Which lines of the entries contain the string "fraction"? Copy each of them.

/---

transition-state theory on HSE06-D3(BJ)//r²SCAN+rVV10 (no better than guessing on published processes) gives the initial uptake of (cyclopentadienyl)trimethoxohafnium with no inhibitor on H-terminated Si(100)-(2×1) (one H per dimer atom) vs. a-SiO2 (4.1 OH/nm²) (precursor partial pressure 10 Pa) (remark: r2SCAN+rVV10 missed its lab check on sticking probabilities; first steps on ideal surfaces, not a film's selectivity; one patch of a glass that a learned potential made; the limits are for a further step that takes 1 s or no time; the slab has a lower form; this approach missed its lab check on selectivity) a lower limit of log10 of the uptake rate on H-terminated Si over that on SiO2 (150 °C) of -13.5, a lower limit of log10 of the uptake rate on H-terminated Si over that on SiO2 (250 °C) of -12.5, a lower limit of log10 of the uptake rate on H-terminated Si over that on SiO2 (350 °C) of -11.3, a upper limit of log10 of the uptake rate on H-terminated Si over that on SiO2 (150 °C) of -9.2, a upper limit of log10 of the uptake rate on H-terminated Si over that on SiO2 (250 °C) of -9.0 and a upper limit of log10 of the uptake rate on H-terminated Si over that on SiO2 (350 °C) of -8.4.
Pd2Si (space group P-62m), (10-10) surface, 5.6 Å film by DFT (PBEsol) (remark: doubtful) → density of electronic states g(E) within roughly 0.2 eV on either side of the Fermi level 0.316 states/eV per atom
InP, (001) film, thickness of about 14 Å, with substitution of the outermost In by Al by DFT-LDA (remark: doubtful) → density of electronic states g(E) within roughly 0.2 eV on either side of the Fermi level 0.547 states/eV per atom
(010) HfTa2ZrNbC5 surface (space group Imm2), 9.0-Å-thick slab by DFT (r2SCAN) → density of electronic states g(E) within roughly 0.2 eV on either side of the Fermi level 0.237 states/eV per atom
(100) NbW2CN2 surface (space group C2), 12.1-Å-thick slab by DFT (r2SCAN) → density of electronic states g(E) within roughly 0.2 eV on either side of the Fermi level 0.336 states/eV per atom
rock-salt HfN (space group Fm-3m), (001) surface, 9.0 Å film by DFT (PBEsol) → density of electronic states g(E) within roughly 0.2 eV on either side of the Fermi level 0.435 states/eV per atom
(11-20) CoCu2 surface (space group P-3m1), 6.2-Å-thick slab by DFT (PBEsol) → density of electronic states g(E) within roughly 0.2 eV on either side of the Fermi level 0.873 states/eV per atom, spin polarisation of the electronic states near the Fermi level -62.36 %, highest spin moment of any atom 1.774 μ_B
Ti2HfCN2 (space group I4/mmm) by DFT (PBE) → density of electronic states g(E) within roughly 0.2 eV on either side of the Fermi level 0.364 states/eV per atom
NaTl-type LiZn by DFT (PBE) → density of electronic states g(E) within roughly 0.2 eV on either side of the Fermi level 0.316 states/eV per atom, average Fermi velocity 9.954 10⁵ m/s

\---
/---

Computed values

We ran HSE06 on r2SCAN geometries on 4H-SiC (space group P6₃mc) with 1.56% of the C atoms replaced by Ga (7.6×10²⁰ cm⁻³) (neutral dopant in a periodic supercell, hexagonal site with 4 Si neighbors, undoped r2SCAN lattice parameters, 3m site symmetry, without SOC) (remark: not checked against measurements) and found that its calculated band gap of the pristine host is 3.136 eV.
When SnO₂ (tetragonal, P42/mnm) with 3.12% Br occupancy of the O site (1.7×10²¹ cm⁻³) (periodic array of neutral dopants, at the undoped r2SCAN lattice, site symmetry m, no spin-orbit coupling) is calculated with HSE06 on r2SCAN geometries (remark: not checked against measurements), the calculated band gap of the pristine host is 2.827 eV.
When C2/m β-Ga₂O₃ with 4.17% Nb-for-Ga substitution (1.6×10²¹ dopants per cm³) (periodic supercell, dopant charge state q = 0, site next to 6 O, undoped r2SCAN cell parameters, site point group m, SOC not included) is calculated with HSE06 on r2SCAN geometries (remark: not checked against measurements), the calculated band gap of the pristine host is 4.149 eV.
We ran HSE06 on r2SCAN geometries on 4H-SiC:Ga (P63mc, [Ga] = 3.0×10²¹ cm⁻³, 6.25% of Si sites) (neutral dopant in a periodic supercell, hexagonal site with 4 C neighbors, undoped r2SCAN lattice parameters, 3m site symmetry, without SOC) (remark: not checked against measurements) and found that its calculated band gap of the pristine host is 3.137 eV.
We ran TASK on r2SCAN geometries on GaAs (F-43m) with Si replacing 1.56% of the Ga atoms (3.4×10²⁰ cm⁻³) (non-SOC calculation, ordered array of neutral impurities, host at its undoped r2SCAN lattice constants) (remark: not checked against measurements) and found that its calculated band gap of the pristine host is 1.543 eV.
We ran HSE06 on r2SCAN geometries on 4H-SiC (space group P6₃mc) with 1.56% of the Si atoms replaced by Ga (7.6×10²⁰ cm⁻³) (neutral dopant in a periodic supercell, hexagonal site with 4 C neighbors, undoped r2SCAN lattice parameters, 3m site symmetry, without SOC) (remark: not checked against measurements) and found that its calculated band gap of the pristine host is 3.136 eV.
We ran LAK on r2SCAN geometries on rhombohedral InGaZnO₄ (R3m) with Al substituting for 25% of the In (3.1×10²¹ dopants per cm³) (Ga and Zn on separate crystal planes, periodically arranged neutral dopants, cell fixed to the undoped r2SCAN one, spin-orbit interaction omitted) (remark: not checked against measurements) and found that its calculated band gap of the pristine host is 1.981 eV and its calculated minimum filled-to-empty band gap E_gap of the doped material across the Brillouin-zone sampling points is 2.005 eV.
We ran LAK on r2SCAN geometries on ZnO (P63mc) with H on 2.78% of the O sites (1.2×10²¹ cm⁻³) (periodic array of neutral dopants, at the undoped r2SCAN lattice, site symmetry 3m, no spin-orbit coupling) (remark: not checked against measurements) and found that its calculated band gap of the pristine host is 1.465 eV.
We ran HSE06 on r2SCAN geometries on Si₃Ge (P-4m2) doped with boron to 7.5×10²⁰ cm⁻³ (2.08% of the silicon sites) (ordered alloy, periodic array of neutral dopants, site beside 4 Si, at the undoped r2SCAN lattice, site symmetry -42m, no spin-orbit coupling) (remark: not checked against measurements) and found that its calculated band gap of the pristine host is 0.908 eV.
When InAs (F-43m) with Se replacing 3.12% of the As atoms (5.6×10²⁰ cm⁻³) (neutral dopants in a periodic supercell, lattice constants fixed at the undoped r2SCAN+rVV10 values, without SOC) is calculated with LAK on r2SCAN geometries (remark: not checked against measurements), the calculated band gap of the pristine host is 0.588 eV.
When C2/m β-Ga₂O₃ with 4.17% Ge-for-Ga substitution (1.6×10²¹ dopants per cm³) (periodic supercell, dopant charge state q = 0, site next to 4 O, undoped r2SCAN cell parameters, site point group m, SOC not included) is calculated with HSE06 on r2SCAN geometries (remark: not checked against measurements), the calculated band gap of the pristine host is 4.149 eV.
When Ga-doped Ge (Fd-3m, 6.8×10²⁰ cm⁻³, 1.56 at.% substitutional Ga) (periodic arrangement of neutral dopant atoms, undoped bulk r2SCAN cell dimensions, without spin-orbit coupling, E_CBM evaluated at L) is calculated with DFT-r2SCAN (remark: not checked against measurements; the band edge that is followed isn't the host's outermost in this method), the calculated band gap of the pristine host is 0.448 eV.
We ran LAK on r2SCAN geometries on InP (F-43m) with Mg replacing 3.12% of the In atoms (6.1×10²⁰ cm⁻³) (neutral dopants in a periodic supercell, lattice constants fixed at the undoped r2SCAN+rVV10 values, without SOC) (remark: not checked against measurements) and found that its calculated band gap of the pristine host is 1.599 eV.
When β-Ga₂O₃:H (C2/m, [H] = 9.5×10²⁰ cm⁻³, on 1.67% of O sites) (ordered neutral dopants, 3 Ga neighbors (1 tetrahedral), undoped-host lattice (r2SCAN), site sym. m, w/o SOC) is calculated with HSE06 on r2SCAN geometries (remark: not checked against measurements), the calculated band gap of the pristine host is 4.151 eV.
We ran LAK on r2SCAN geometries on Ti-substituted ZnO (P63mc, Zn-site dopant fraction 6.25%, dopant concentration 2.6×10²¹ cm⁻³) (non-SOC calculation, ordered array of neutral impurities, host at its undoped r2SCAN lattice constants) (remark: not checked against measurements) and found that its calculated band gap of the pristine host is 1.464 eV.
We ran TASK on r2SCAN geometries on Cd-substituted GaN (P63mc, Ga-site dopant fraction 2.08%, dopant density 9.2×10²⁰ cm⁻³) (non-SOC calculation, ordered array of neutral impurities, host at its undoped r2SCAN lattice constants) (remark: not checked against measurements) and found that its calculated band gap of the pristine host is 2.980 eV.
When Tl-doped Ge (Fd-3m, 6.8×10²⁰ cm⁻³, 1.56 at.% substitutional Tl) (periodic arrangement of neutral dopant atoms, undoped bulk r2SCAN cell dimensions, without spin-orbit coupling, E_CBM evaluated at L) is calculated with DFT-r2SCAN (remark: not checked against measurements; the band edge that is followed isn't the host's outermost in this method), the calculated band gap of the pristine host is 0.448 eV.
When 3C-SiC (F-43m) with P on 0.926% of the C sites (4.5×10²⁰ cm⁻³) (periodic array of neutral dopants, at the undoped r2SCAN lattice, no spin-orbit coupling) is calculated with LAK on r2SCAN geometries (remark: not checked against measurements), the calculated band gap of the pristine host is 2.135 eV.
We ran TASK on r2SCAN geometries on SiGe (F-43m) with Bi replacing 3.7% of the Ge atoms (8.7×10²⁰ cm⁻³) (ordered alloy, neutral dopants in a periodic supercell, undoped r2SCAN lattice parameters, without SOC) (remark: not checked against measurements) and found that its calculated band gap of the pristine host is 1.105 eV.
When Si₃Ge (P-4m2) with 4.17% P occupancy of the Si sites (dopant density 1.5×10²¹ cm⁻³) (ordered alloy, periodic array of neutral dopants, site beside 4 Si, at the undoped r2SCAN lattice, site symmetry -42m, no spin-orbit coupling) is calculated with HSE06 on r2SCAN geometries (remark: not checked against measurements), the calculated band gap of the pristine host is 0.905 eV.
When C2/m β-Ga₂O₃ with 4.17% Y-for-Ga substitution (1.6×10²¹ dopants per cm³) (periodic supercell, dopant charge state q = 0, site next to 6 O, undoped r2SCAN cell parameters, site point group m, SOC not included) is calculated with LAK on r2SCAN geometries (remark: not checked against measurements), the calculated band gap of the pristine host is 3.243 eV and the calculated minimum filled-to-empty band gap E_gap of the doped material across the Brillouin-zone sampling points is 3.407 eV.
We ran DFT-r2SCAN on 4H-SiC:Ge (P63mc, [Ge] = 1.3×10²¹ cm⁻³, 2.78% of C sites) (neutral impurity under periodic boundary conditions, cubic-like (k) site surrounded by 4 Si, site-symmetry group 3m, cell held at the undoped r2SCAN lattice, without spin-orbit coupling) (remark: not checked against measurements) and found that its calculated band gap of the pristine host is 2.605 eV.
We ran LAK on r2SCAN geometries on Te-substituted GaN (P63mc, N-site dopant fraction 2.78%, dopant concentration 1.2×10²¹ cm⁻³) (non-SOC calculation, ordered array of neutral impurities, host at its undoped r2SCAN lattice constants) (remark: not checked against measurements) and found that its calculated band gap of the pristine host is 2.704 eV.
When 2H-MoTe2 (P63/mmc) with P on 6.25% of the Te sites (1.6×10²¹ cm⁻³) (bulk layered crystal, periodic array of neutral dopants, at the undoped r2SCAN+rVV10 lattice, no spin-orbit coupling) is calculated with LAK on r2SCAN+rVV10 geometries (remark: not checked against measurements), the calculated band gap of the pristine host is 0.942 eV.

\---

Output for this task:
We ran LAK on r2SCAN geometries on Ti-substituted ZnO (P63mc, Zn-site dopant fraction 6.25%, dopant concentration 2.6×10²¹ cm⁻³) (non-SOC calculation, ordered array of neutral impurities, host at its undoped r2SCAN lattice constants) (remark: not checked against measurements) and found that its calculated band gap of the pristine host is 1.464 eV.
We ran TASK on r2SCAN geometries on Cd-substituted GaN (P63mc, Ga-site dopant fraction 2.08%, dopant density 9.2×10²⁰ cm⁻³) (non-SOC calculation, ordered array of neutral impurities, host at its undoped r2SCAN lattice constants) (remark: not checked against measurements) and found that its calculated band gap of the pristine host is 2.980 eV.
We ran LAK on r2SCAN geometries on Te-substituted GaN (P63mc, N-site dopant fraction 2.78%, dopant concentration 1.2×10²¹ cm⁻³) (non-SOC calculation, ordered array of neutral impurities, host at its undoped r2SCAN lattice constants) (remark: not checked against measurements) and found that its calculated band gap of the pristine host is 2.704 eV.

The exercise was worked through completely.